PROBLEM STATEMENT - The answer should be a single number: how many lines of the entries below hold the word "hybrid".

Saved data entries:
·····
DFT results

MACE-MPA-0 (machine-learned potential) run on hcp Ag (P63/mmc), Fe substituting for Ag, 1 in 36 finished: energy of substitution = 1.4 eV
hybrid DFT (HSE06) run on hexagonal SrAuP (P-6m2), barium atom occupying a strontium lattice site (Ba(Sr)) (site 1 of 2), 1 in every 12 substituted finished: DOS near E_F (about ±0.4 eV) = 0.116 states/eV per atom
hybrid DFT (HSE06) run on SrMg2PtGa, (100) film, about 9 Å thick, with Si for the outermost Ga (remark: doubtful) finished: DOS near E_F (about ±0.2 eV) = 0.496 states/eV per atom
DFT (PBEsol) run on triclinic VIr8Ni2 (P-1), copper atom occupying an iridium lattice site (Cu(Ir)) (site 4 of 4), 1 in every 24 substituted finished: DOS near E_F (about ±0.4 eV) = 0.983 states/eV per atom
r2SCAN+SOC run on orthorhombic PtZn3 (Pmmn), (100) surface, 4.4-Å-thick slab finished: DOS near E_F (about ±0.2 eV) = 0.375 states/eV per atom
DFT (r2SCAN) run on rhombohedral RbAlSbH (R3m), (11-20) surface, 4.4-Å-thick slab finished: ionization potential (IP) = 3.8 eV
MS-PBEl run on orthorhombic W2TiMoSe8 (Pmm2), neutral vacancy on the selenium sublattice (V(Se)) (next to 2 Ti and 1 W), periodic cell with 24 atoms (remark: doubtful: the average over energy may be far from the value at the Fermi level itself, and can even change the other way) finished: DOS near E_F (about ±0.4 eV) = 0.160 states/eV per atom
DFT (LDA) run on tetragonal YNi2Al2 (I4/mmm) (remark: doubtful: it includes the strain energy of another functional's geometry) finished: ΔE_f = -0.6 eV per atom
hybrid DFT (HSE06) run on SnSi6Ge7 (Cm), neutral Si vacancy (site 4 of 6), 42-atom cell finished: theoretical E_LUMO − E_HOMO = 0.000 eV
optPBE-vdW run on BaZn2Bi2 (P-3m1), (10-11) surface, 7.2 Å film finished: electron affinity χ = 3.7 eV
DFT (r2SCAN) run on CdP2 (Pna21), Tl substituting for Cd, 1 in 8 finished: lattice constant a = 10.04 Å, unit-cell parameter b = 5.475 Å, c lattice constant = 5.211 Å, average distance from the impurity site to the 4 nearest atoms = 2.751 Å, ΔV_atom/V_atom = 2.038 %
DFT (PBEsol) run on Au3In4Sn2 (P-3m1), Zn substituting for Sn, 1 in 8 finished: DOS near E_F (about ±0.4 eV) = 0.338 states/eV per atom
DFT (PBEsol) run on orthorhombic WRh2Co (Amm2) finished: lattice constant a = 4.236 Å, unit-cell parameter b = 5.365 Å, c lattice constant = 9.212 Å
DFT (LDA) run on monoclinic NiAuSn4 (P21/c), (001) surface, 13.2-Å-thick slab (remark: doubtful: it includes the strain energy of another functional's geometry) finished: surface formation energy = 0.5 J/m^2
mBEEF run on tetragonal Y3ScAg2 (P4/mmm), (110) surface, 10.0-Å-thick slab (remark: doubtful: it includes the strain energy of another functional's geometry) finished: surface formation energy = 0.9 J/m^2
r2SCAN+rVV10 run on monoclinic SnSi4 (C2/c), bismuth atom occupying a silicon lattice site (Bi(Si)) (site 2 of 4), 1 in every 24 substituted (remark: doubtful) finished: energy of substitution = 1.1 eV
DFT (PBEsol) run on Ca4LaSe5, (001) film, around 15 Å thick, {100} surface in the parent cubic setting, substitutional Zn on the outermost Ca sites (remark: doubtful) finished: workfunction = 5.3 eV
PBEsol+DMFT run on tetragonal Fe5Al3B2 (P4/mbm), oxygen atom occupying a boron lattice site (O(B)), with 12.5% oxygen finished: largest persistent d-electron local moment in the paramagnet = 0.770 μ_B, maximum instantaneous local moment of a d shell = 1.855 μ_B
DFT (r2SCAN) run on monoclinic PbCd4S3Se2 (C2/m), zinc atom occupying a cadmium lattice site (Zn(Cd)) (next to 3 S and 3 Se), 1 in every 12 substituted finished: energy of substitution = 0.3 eV
MS0 run on monoclinic Hf4SnSe10 (C2/m), neutral vacancy on the selenium sublattice (V(Se)) (site 3 of 5), periodic cell with 30 atoms finished: theoretical max. energy gap near E_F = 0.267 eV, theoretical E_LUMO − E_HOMO = 0.077 eV
DFT (r2SCAN) run on tetragonal Ti4TaCo5 (P4/mmm) finished: theoretical energy gap = 0.0 eV
DFT (LDA) run on triclinic FrCs3H4O4 (P1) (remark: doubtful: it includes the strain energy of another functional's geometry) finished: E_mix (ref. FrHO and CsHO, both Cmc21) = 1.121 meV atom⁻¹
DFT (PBEsol) run on PtAg2, (10-11) film, around 11 Å thick, {511} surface in the parent cubic setting, substitutional Au on the outermost Ag sites finished: DOS near E_F (about ±0.2 eV) = 0.400 states/eV per atom
DFT (PBEsol) run on monoclinic Ti4Mo2Si5 (C2/c), antimony atom occupying a silicon lattice site (Sb(Si)) (next to 4 Mo, 3 Si and 3 Ti), 1 in every 20 substituted finished: DOS near E_F (about ±0.4 eV) = 0.526 states/eV per atom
·····
REPLY TO THE EXERCISE - 3